## PROBLEM TO WORK ON
Report every line from the material that contains the word "holes".

## DATASET EXTRACT

☆ ☆ ☆ ☆ ☆ ☆ ☆

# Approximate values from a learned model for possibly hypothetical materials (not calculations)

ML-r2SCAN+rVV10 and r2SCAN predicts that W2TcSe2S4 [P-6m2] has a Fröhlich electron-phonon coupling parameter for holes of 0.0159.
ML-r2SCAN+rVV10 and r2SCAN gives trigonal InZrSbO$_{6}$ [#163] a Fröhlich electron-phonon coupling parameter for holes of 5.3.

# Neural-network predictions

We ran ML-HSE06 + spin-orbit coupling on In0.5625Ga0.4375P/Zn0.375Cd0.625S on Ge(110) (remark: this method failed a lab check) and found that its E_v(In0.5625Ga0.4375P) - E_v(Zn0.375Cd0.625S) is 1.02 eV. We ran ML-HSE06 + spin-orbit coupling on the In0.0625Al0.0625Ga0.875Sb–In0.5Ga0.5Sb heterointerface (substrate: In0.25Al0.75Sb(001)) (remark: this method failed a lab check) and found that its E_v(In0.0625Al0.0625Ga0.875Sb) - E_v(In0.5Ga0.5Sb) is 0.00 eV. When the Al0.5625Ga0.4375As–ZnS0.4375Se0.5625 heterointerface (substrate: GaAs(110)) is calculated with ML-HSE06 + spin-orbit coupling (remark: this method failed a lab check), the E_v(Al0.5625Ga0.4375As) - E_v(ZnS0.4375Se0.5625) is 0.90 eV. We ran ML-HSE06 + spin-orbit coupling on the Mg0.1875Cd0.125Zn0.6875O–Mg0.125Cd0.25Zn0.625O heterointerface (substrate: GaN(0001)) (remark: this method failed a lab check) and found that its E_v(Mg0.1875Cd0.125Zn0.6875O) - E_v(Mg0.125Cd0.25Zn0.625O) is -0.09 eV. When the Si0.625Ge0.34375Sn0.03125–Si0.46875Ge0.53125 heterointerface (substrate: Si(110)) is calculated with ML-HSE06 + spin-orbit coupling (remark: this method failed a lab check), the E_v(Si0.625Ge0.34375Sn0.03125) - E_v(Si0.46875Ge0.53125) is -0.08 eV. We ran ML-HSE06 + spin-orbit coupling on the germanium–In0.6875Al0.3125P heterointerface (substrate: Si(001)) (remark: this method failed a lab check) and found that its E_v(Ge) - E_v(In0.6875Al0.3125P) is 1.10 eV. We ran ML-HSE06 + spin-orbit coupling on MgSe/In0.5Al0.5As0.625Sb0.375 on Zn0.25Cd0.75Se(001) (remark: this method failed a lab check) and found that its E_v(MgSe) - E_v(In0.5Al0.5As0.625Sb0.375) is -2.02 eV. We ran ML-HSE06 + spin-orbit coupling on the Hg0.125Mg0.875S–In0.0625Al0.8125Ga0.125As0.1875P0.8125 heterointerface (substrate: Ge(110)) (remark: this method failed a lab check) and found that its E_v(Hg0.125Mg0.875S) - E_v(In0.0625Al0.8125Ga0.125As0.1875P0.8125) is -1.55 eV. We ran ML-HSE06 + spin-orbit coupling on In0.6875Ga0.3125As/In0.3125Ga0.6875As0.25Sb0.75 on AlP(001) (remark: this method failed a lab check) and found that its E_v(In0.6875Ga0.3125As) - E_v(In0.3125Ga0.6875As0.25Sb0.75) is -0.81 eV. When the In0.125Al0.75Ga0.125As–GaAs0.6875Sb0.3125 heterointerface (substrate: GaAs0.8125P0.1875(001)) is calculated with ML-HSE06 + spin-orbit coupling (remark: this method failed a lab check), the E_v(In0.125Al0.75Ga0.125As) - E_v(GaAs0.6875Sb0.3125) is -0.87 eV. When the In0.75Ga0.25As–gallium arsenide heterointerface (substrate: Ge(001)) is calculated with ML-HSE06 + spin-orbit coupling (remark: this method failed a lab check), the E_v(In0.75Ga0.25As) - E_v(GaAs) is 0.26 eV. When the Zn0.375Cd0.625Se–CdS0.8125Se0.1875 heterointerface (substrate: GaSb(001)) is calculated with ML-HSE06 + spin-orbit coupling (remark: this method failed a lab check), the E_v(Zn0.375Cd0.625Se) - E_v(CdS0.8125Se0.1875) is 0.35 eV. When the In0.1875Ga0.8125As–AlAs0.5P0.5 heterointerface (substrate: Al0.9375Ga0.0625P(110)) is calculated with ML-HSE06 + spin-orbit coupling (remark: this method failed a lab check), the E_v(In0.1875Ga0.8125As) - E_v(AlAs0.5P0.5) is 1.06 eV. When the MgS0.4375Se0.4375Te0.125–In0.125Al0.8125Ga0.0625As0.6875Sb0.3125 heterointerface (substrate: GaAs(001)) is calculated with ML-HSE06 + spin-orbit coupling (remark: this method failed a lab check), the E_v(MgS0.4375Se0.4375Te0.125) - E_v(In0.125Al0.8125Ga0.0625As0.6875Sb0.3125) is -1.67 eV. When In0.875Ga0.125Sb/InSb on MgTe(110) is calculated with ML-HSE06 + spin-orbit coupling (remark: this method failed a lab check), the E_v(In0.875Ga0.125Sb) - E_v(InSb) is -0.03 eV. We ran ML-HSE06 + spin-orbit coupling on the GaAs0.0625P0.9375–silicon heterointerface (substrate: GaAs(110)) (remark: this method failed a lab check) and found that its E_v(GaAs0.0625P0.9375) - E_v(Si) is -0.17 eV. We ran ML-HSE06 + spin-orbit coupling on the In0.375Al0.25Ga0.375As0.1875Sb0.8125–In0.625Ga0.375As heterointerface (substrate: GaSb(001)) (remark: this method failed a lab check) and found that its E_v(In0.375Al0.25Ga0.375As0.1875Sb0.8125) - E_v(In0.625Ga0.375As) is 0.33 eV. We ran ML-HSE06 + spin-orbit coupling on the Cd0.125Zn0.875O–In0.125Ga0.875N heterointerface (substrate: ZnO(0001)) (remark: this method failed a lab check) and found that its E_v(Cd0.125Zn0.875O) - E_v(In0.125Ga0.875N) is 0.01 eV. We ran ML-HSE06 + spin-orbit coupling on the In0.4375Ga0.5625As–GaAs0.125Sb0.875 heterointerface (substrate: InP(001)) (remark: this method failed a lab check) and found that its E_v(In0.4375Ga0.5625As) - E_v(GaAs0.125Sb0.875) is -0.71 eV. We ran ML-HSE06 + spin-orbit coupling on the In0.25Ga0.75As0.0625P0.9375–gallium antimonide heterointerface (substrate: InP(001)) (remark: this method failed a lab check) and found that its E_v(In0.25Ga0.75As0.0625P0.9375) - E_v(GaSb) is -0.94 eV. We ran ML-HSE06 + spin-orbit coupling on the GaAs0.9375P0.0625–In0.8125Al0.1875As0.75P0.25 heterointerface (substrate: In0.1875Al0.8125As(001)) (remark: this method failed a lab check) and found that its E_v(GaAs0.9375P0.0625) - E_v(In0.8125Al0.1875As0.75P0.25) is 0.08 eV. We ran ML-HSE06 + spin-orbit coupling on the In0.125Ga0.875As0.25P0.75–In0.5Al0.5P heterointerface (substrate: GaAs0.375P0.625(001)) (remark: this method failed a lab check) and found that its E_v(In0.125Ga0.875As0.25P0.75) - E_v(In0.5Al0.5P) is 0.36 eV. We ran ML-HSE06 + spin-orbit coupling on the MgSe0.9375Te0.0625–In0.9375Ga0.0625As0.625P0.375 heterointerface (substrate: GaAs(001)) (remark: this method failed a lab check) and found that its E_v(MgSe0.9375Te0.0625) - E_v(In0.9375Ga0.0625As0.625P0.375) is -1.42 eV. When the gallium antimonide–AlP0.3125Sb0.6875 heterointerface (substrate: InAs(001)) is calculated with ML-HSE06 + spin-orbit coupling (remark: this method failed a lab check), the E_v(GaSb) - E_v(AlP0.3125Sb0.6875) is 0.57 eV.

☆ ☆ ☆ ☆ ☆ ☆ ☆

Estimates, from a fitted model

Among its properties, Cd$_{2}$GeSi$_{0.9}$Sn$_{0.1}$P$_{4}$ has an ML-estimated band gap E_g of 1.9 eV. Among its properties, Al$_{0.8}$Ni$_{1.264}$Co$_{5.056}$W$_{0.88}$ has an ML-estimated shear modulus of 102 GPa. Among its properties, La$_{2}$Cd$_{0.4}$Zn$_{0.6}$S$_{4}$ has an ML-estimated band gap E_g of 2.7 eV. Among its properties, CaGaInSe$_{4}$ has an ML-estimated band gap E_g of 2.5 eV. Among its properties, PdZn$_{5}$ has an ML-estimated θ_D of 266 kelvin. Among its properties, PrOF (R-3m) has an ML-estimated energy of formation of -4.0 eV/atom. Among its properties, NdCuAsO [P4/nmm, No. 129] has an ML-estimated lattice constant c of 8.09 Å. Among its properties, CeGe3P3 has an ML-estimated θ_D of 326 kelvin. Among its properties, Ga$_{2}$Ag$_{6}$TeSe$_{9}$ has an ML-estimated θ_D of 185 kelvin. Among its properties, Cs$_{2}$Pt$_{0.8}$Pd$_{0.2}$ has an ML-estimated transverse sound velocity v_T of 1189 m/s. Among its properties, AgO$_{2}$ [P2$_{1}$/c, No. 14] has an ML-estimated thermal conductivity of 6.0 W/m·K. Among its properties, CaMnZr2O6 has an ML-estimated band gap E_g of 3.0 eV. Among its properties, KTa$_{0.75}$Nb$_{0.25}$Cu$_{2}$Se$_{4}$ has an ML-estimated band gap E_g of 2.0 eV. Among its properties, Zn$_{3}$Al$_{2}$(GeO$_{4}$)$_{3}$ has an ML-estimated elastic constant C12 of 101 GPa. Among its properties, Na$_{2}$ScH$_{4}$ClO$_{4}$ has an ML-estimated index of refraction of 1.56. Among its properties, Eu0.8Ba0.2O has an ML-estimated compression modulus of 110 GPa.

☆ ☆ ☆ ☆ ☆ ☆ ☆

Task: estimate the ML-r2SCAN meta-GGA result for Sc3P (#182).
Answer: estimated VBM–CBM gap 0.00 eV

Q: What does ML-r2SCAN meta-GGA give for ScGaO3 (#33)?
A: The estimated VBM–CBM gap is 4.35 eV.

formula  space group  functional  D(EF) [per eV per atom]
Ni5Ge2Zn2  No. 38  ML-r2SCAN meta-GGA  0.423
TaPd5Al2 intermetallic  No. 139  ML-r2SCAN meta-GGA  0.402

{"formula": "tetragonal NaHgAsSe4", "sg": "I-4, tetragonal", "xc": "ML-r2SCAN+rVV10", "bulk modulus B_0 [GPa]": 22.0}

☆ ☆ ☆ ☆ ☆ ☆ ☆

## ANSWER SPACE
ML-r2SCAN+rVV10 and r2SCAN predicts that W2TcSe2S4 [P-6m2] has a Fröhlich electron-phonon coupling parameter for holes of 0.0159.
ML-r2SCAN+rVV10 and r2SCAN gives trigonal InZrSbO$_{6}$ [#163] a Fröhlich electron-phonon coupling parameter for holes of 5.3.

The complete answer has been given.